Assignment ::
Among the entries below, one stretch runs from the line that contains "potential) | - | 0.3 |" through the line that contains "C33 239.7 GPa". Repeat that stretch exactly, ends included, and only that.
::: Material to process :::
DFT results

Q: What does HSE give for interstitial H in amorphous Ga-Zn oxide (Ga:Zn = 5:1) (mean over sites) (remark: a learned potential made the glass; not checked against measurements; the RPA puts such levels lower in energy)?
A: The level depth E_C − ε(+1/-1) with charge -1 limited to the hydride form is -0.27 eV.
:::
::: Material to process :::
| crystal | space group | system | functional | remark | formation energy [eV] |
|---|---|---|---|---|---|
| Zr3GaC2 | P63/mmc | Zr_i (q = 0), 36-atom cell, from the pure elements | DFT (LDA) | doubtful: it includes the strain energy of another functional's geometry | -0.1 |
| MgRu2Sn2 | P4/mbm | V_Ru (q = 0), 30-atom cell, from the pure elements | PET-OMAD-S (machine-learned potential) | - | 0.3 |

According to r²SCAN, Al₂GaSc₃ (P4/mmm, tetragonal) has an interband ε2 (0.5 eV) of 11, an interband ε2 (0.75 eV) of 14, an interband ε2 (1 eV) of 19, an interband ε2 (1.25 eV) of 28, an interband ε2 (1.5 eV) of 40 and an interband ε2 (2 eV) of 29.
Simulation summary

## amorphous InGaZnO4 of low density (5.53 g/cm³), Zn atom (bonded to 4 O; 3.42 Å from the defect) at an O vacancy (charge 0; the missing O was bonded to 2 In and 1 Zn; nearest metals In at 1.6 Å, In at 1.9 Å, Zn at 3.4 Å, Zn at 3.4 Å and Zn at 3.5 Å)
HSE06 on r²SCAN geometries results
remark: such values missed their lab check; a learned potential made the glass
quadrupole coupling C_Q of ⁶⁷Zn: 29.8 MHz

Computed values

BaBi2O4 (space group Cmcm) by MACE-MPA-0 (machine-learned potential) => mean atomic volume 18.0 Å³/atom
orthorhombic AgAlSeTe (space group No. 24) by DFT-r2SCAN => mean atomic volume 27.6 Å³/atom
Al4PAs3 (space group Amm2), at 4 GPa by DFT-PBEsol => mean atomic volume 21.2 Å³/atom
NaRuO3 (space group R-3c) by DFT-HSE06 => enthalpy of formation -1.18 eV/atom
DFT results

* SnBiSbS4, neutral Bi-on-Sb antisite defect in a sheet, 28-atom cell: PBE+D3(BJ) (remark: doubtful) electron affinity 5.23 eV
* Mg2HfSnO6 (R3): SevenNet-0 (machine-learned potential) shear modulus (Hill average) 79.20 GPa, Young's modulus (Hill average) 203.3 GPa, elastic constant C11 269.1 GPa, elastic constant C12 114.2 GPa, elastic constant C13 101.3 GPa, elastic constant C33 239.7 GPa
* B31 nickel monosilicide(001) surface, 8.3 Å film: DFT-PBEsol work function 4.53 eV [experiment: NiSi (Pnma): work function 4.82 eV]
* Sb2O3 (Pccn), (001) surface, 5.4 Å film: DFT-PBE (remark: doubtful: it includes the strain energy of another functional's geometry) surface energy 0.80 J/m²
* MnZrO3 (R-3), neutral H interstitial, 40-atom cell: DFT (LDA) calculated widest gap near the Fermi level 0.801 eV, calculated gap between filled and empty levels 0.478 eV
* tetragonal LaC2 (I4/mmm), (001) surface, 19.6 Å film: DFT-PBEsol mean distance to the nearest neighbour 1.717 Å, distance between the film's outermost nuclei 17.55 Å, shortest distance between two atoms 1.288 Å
:::
Exercise output ::
| MgRu2Sn2 | P4/mbm | V_Ru (q = 0), 30-atom cell, from the pure elements | PET-OMAD-S (machine-learned potential) | - | 0.3 |

According to r²SCAN, Al₂GaSc₃ (P4/mmm, tetragonal) has an interband ε2 (0.5 eV) of 11, an interband ε2 (0.75 eV) of 14, an interband ε2 (1 eV) of 19, an interband ε2 (1.25 eV) of 28, an interband ε2 (1.5 eV) of 40 and an interband ε2 (2 eV) of 29.
Simulation summary

## amorphous InGaZnO4 of low density (5.53 g/cm³), Zn atom (bonded to 4 O; 3.42 Å from the defect) at an O vacancy (charge 0; the missing O was bonded to 2 In and 1 Zn; nearest metals In at 1.6 Å, In at 1.9 Å, Zn at 3.4 Å, Zn at 3.4 Å and Zn at 3.5 Å)
HSE06 on r²SCAN geometries results
remark: such values missed their lab check; a learned potential made the glass
quadrupole coupling C_Q of ⁶⁷Zn: 29.8 MHz

Computed values

BaBi2O4 (space group Cmcm) by MACE-MPA-0 (machine-learned potential) => mean atomic volume 18.0 Å³/atom
orthorhombic AgAlSeTe (space group No. 24) by DFT-r2SCAN => mean atomic volume 27.6 Å³/atom
Al4PAs3 (space group Amm2), at 4 GPa by DFT-PBEsol => mean atomic volume 21.2 Å³/atom
NaRuO3 (space group R-3c) by DFT-HSE06 => enthalpy of formation -1.18 eV/atom
DFT results

* SnBiSbS4, neutral Bi-on-Sb antisite defect in a sheet, 28-atom cell: PBE+D3(BJ) (remark: doubtful) electron affinity 5.23 eV
* Mg2HfSnO6 (R3): SevenNet-0 (machine-learned potential) shear modulus (Hill average) 79.20 GPa, Young's modulus (Hill average) 203.3 GPa, elastic constant C11 269.1 GPa, elastic constant C12 114.2 GPa, elastic constant C13 101.3 GPa, elastic constant C33 239.7 GPa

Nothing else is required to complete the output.